→ ASSIGNMENT: Which lines run from the one containing "trigonal PbSi$_4$C$_5$ &" to the end of the material below? Retype exactly those, both ends included, and nothing else.
■ ■ ■ ■
Calculated properties

Compound & Symmetry & Functional & Result & observed \\
\hline
rhombohedral MgZnSn$_2$O$_6$ & R3 & rigid-ion Morse (force field) & elastic tensor component C$_{44}$ 47.23 GPa; Poisson's ratio (Hill) 0.312; speed of sound (longitudinal, polycrystalline) 6.159 km/s; polycrystalline shear wave velocity 3.222 km/s; θ$_D$^el 477.7 K & - \\
Ga2Al2AsSb3 & R3m & PET-OMat-S (machine-learned potential) & elastic tensor component C$_{44}$ 26.54 GPa; Poisson's ratio (Hill) 0.247; Vickers hardness H$_V$ from an empirical formula 4.582 GPa; speed of sound (longitudinal, polycrystalline) 4.420 km/s; polycrystalline shear wave velocity 2.560 km/s; θ$_D$^el 277.3 K & - \\
fcc Pd & - & r²SCAN+rVV10 & elastic tensor component C$_{44}$ 68.47 GPa; Poisson's ratio (Hill) 0.392; speed of sound (longitudinal, polycrystalline) 4.628 km/s; polycrystalline shear wave velocity 1.950 km/s; θ$_D$^el 267.9 K & C44 = 71.37 GPa (single crystal, 293 K, ultrasonic), Poisson's ratio = 0.39 (fcc, 298 K, annealed), longitudinal speed of sound = 4540 m/s (fcc, 293 K), transverse speed of sound = 1900 m/s (fcc), Debye temperature = 274 K (bulk value) \\
CsCl-type NiGa & - & GGA-PBE & elastic tensor component C$_{44}$ 79.67 GPa; Poisson's ratio (Hill) 0.375 & - \\
hexagonal Nb$_3$Co$_3$Ge$_2$Si & P-62m & PET-OMat-S (machine-learned potential) & elastic tensor component C$_{44}$ 120.0 GPa; Poisson's ratio (Hill) 0.301; speed of sound (longitudinal, polycrystalline) 6.070 km/s; polycrystalline shear wave velocity 3.238 km/s; θ$_D$^el 445.7 K & - \\
trigonal PbSi$_4$C$_5$ & P3m1 & PET-OMAD-S (machine-learned potential) & elastic tensor component C$_{44}$ 100.0 GPa & - \\
NaLiBr2 & P4/mmm & PET-MAD-S 1.6 (machine-learned potential) & elastic tensor component C$_{44}$ 12.91 GPa; Poisson's ratio (Hill) 0.247; speed of sound (longitudinal, polycrystalline) 3.641 km/s; polycrystalline shear wave velocity 2.110 km/s; θ$_D$^el 242.7 K & - \\
hexagonal K$_3$Sb & - & PET-OMAD-S (machine-learned potential) & elastic tensor component C$_{44}$ 4.50 GPa; Poisson's ratio (Hill) 0.277; speed of sound (longitudinal, polycrystalline) 2.966 km/s; polycrystalline shear wave velocity 1.647 km/s; θ$_D$^el 157.5 K & - \\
■ ■ ■ ■
→ SOLVED PROBLEM:
trigonal PbSi$_4$C$_5$ & P3m1 & PET-OMAD-S (machine-learned potential) & elastic tensor component C$_{44}$ 100.0 GPa & - \\
NaLiBr2 & P4/mmm & PET-MAD-S 1.6 (machine-learned potential) & elastic tensor component C$_{44}$ 12.91 GPa; Poisson's ratio (Hill) 0.247; speed of sound (longitudinal, polycrystalline) 3.641 km/s; polycrystalline shear wave velocity 2.110 km/s; θ$_D$^el 242.7 K & - \\
hexagonal K$_3$Sb & - & PET-OMAD-S (machine-learned potential) & elastic tensor component C$_{44}$ 4.50 GPa; Poisson's ratio (Hill) 0.277; speed of sound (longitudinal, polycrystalline) 2.966 km/s; polycrystalline shear wave velocity 1.647 km/s; θ$_D$^el 157.5 K & - \\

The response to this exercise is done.